Could you copy, exactly as written, every line from the first line of the records through the one containing "42 meV per atom |"?

*** Opening of The records ***

Simulation summary

| Compound | Symmetry | Method | Result |
|---|---|---|---|
| CuPaO₃ | C2/m | DFT-r2SCAN | calculated minimum vertical gap between the valence and conduction bands 1.64 eV |
| CaBe₄SnO₇ | P6₃mc | DFT-HSE06 | calculated minimum vertical gap between the valence and conduction bands 6.50 eV; calculated energy gap including spin-orbit interaction 6.50 eV |
| Ag3ZrO4 | C2/m | DFT-r2SCAN | calculated minimum vertical gap between the valence and conduction bands 0.69 eV |
| BiMn₃(IO₃)(SeO₃)₇ | P1 | DFT-HSE06 | calculated minimum vertical gap between the valence and conduction bands 2.08 eV; calculated density 4.19 g/cm^3; E_hull (compound itself excluded from the hull) 40 meV per atom |
| KAgSc2O4 | P-3m1 | r²SCAN+rVV10 | calculated minimum vertical gap between the valence and conduction bands 3.39 eV |
| CsOH | Pnna | DFT-HSE06 | calculated minimum vertical gap between the valence and conduction bands 4.08 eV; calculated energy gap including spin-orbit interaction 4.08 eV; calculated density 3.82 g/cm^3; E_hull (compound itself excluded from the hull) 42 meV per atom |
| Mg₃Mo₂Se₇ | P312 | HSE06+D3 | calculated minimum vertical gap between the valence and conduction bands 1.44 eV; calculated energy gap including spin-orbit interaction 0.91 eV; calculated density 5.06 g/cm^3; E_hull (compound itself excluded from the hull) 234 meV per atom |
| K₂LiAlAs₂ | P4̄m2 | DFT-HSE06 | calculated minimum vertical gap between the valence and conduction bands 1.26 eV; calculated energy gap including spin-orbit interaction 1.12 eV |
| SrB₂Se₄ | Cccm | DFT-HSE06 | calculated minimum vertical gap between the valence and conduction bands 2.59 eV; calculated energy gap including spin-orbit interaction 2.51 eV |
| strontium nitrate (Sr(NO₃)₂) | Pa3̄ | DFT-HSE06 | calculated minimum vertical gap between the valence and conduction bands 5.88 eV |
| Cs₂Pd₃Se₄ | Fmmm | DFT-HSE06 | calculated minimum vertical gap between the valence and conduction bands 2.14 eV; calculated energy gap including spin-orbit interaction 1.82 eV |
| Cs₂NaY₄CuTa₈O₂₈ | C2 | DFT-HSE06 | calculated minimum vertical gap between the valence and conduction bands 3.20 eV; calculated energy gap including spin-orbit interaction 3.04 eV; calculated density 6.74 g/cm^3; E_hull (compound itself excluded from the hull) 63 meV per atom |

According to HSE, K₂MgZrMo₄O₁₆ in #12 has a calculated band gap with spin-orbit coupling of 4.63 eV.
According to r²SCAN, NbWMo in #12 has a mean Bader charge (Nb) of 0.63 e, a mean Bader charge (W) of -0.46 e and a mean Bader charge (Mo) of -0.17 e.
At the r²SCAN level, Ca4RuIr2 in C2/m shows an absorption of a small sphere in water (400 to 700 nm) of 9.6 μm²/μm³ and an absorption of a small sphere in water (700 to 1350 nm) of 4.5 μm²/μm³.
At the r²SCAN level, Pd₄Pt₂Ag in #166 shows a unscreened plasma energy of free electrons of 6.34 eV, a least unscreened plasma energy over polarisations of 5.14 eV, a plasmonic quality −ε1/ε2 at 633 nm of 0.89, a sunlight absorbed by an opaque piece of 25 %, a daylight through a 10 nm film of 23 % and a width of hyperbolic range of 0.00 eV.
According to r²SCAN, Ti₃FeIr₂ in #123 has a nearest neighbours (Ti–Fe) of 2.58 Å and a nearest neighbours (Ti–Ir) of 2.68 Å.
At the HSE level, NaLiZn2F8 in C2/m shows a sizes of the largest moments within atomic spheres (Zn) of 0.31 μB and a sizes of the largest moments within atomic spheres (F) of 0.18 μB.
According to r2SCAN+rVV10 shifted to the HSE06 gap, C₁₂H₇FeNO₃S₃ in #4 has a refractive index at long wavelengths of 2.16, an electronic permittivity of 4.65, a birefringence at long wavelengths of 0.733, a birefringence at 589 nm of 2.140, an onset of direct absorption at 1 per μm of 1.58 eV and a calculated onset above band gap of 0.09 eV.
At the r²SCAN level, palladium monotelluride (PdTe) in #160 shows a mean Bader basin volume (Pd) of 18.5 Å³ and a mean Bader basin volume (Te) of 27.0 Å³.
According to r2SCAN + SOC, NaCr(CO₃)₂ in #148 has an orbital moments (spins along c, Cr) of -0.026 μB and an orbital moments (spins along a, Cr) of -0.026 μB.
At the r²SCAN level, ZrFeCoGe₂ in #119 shows a quadrupole coupling size (Ge) of 25.1 MHz and a highest NQR line (Ge) of 4.17 MHz.
At the r²SCAN level, LaCo₃Si₇ in #167 shows a volume of 13.9 Å³/atom.
According to r2SCAN+rVV10, C4H5O3F3 in P-1 has an elastic constant (C45) of -1.6 GPa, an elastic constant (C46) of -0.4 GPa and an elastic constant (C56) of 1.5 GPa.
At the r2SCAN+U level, strontium manganese trioxide (SrMnO₃) in #12 shows an electron effective mass of 3.10 m_e.
According to r²SCAN, Hf3WFe8 in R3m has a formation energy of -0.12 eV/atom.
At the r²SCAN level, RhPtZn₄ in #12 shows a mean Bader basin volume (Rh) of 17.0 Å³, a mean Bader basin volume (Pt) of 19.6 Å³ and a mean Bader basin volume (Zn) of 11.6 Å³.
At the r2SCAN+rVV10 level, C₃H₃CsN₂O₃S in #14 shows a mean Bader basin volume (Cs) of 35.6 Å³, a mean Bader basin volume (C) of 10.4 Å³, a mean Bader basin volume (O) of 18.0 Å³, a mean Bader basin volume (N) of 14.2 Å³, a mean Bader basin volume (H) of 4.4 Å³ and a mean Bader basin volume (S) of 5.1 Å³.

r2SCAN predicts that La3Gd5O12 (I212121) (at 300 K) has a median free path ℓ of the phonons that carry heat of 110 nm, a median velocity of the phonons responsible for heat conduction of 2.7 km s⁻¹ and a median phonon lifetime (heat-carrying modes) of 32 ps.
r2SCAN gives Mg2Cr3TiS8 (R-3m) (at 600 K) a median free path ℓ of the phonons that carry heat of 53 nm, a median velocity of the phonons responsible for heat conduction of 3.4 km s⁻¹ and a median phonon lifetime (heat-carrying modes) of 14 ps.
r2SCAN gives Gd₄Al₄O₁₁ (Pm, No. 6) (evaluated at temperature T = 300 K) a median free path ℓ of the phonons that carry heat of 86 nm, a median velocity of the phonons responsible for heat conduction of 3.2 km s⁻¹ and a median phonon lifetime (heat-carrying modes) of 23 ps.
r2SCAN gives B8 AlAs (evaluated at temperature T = 300 K) a median free path ℓ of the phonons that carry heat of 7.5 nm, a median velocity of the phonons responsible for heat conduction of 2.9 km s⁻¹ and a median phonon lifetime (heat-carrying modes) of 2.6 ps.
r2SCAN gives Cu₂BeSiS₄ (I4̄2m, No. 121) (evaluated at temperature T = 300 K) a median free path ℓ of the phonons that carry heat of 130 nm, a median velocity of the phonons responsible for heat conduction of 3.2 km s⁻¹ and a median phonon lifetime (heat-carrying modes) of 34 ps.
r2SCAN gives Ca₂SnO₄ (Pbam, No. 55) (evaluated at temperature T = 600 K) a median free path ℓ of the phonons that carry heat of 13 nm, a median velocity of the phonons responsible for heat conduction of 3.5 km s⁻¹ and a median phonon lifetime (heat-carrying modes) of 3.4 ps.
r2SCAN gives La3InO6 (Cmc21) (at 600 K) a median free path ℓ of the phonons that carry heat of 19 nm, a median velocity of the phonons responsible for heat conduction of 2.4 km s⁻¹ and a median phonon lifetime (heat-carrying modes) of 5.9 ps.
r2SCAN gives SrWN₃ (P1, No. 1) (evaluated at temperature T = 300 K) a median free path ℓ of the phonons that carry heat of 33 nm, a median velocity of the phonons responsible for heat conduction of 2.6 km s⁻¹ and a median phonon lifetime (heat-carrying modes) of 12 ps.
Simulation summary

crystal & symmetry & functional & remark & mixing energy relative to Mg₂BiPO₆ and Mg₂SbPO₆ in the Cmcm structure [meV/atom] \\
\hline
orthorhombic Mg₄BiSbP₂O₁₂ & Amm2 & rSCAN & doubtful: it includes the strain energy of another functional's geometry & -2.097 \\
Computed values

Within MACE-MPA-0 (machine-learned potential), tetragonal MnNbN (I-4m2) is found to have an incompressibility of 120 GPa.
cubic ordered Mg0.5Cd0.5Co2O4 (F-43m) (biaxially strained by -1.5% in the (110) plane) was studied in DFT-PBE, where its V/N equals 10.1 Å^3/atom.
ZnGaPS (R3m) (-1.5% biaxial strain in the (0001) plane, other dimensions held) was studied in HSE06@PBE, where its computed direct gap Eg,dir equals 2.864 eV.
cubic CsGeI3 (Pm-3m) was studied in DFT (r2SCAN), where its computed electronic band gap equals 0.63 eV. As measured, CsGeI3 (perovskite) has a band gap of 1.6 eV.
A sheet of AuBr (+6% uniaxial strain in its plane, at right angles to a shortest lattice vector) was studied in DFT (LDA), where its ionization potential equals 5.28 eV.
Within PBE+D3(BJ), monoclinic ordered SnS0.6Se1.4 (Cm) (biaxially strained by +0.8% in the (010) plane) is found to have a lattice constant a of 13.70 angstrom, a unit cell dimension b of 3.778 angstrom, a cell parameter along the c axis of 14.57 angstrom, a theoretical density of 5.488 g/cc, an average nearest-neighbor distance of 2.669 angstrom and a distance from tin to the closest atom in its first coordination shell of 2.604 angstrom.
trigonal ZnCdMgO3 (P3m1) (+2% biaxial (11-20) strain at constant perpendicular cell length) was studied in DFT-PBEsol, where its hole conductivity effective mass (directional harmonic mean) equals 1.087 mₑ, its elastic strain energy equals 9.000 meV/atom and its mean biaxial stress (tension positive) equals 6.785 GPa.
Within DFT-PBE, In4SbAs3 (P-43m) is found to have an average nearest-neighbor distance of 2.708 angstrom, a lattice constant a of 6.285 angstrom and a mean bond length between the In site and its 4 nearest neighbours of 2.722 angstrom.
HfO2 (P42/nmc) (+4.5% shear strain between [001] and [100]) was studied in DFT-PBEsol, where its average nearest-neighbor distance equals 2.051 angstrom, its distance from hafnium to the closest atom in its first coordination shell equals 2.048 angstrom and its largest Hf–ligand distance in the first coordination shell equals 2.061 angstrom.
Within DFT-PBE, an atomically thin sheet of GeBi2Te4 is found to have an ionization potential of 5.12 eV.
orthorhombic InTaF5 (Immm) was studied in PBE+D3(BJ) (remark: doubtful), where its unit cell dimension b equals 7.548 angstrom and its cell parameter along the c axis equals 9.328 angstrom.
Within DFT-PBE, orthorhombic AuNiGe2 (Pmn2_1) (remark: doubtful) is found to have a formation energy of -0.05 eV per atom.
An atomically thin sheet of GeYSbTe4 was studied in DFT-PBEsol (remark: doubtful), where its ionization potential equals 3.78 eV.
Within PET-MAD-S 1.6 (machine-learned potential), hexagonal NaBr (P6_3/mmc) (wurtzite starting geometry) is found to have a formation energy of -1.84 eV per atom. When NaBr (B1, Fm-3m) is measured, the formation enthalpy is -361.4 kJ/mol (298 K).
cubic NbHf3C4 (Pm-3m) was studied in DFT-PBEsol, where its V/N equals 11.9 Å^3/atom.
cubic perovskite NbCaO3 (Pm-3m) was studied in DFT (LDA), where its formation energy equals -3.04 eV per atom.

*** Close of The records ***

Result of the exercise ::
Simulation summary

| Compound | Symmetry | Method | Result |
|---|---|---|---|
| CuPaO₃ | C2/m | DFT-r2SCAN | calculated minimum vertical gap between the valence and conduction bands 1.64 eV |
| CaBe₄SnO₇ | P6₃mc | DFT-HSE06 | calculated minimum vertical gap between the valence and conduction bands 6.50 eV; calculated energy gap including spin-orbit interaction 6.50 eV |
| Ag3ZrO4 | C2/m | DFT-r2SCAN | calculated minimum vertical gap between the valence and conduction bands 0.69 eV |
| BiMn₃(IO₃)(SeO₃)₇ | P1 | DFT-HSE06 | calculated minimum vertical gap between the valence and conduction bands 2.08 eV; calculated density 4.19 g/cm^3; E_hull (compound itself excluded from the hull) 40 meV per atom |
| KAgSc2O4 | P-3m1 | r²SCAN+rVV10 | calculated minimum vertical gap between the valence and conduction bands 3.39 eV |
| CsOH | Pnna | DFT-HSE06 | calculated minimum vertical gap between the valence and conduction bands 4.08 eV; calculated energy gap including spin-orbit interaction 4.08 eV; calculated density 3.82 g/cm^3; E_hull (compound itself excluded from the hull) 42 meV per atom |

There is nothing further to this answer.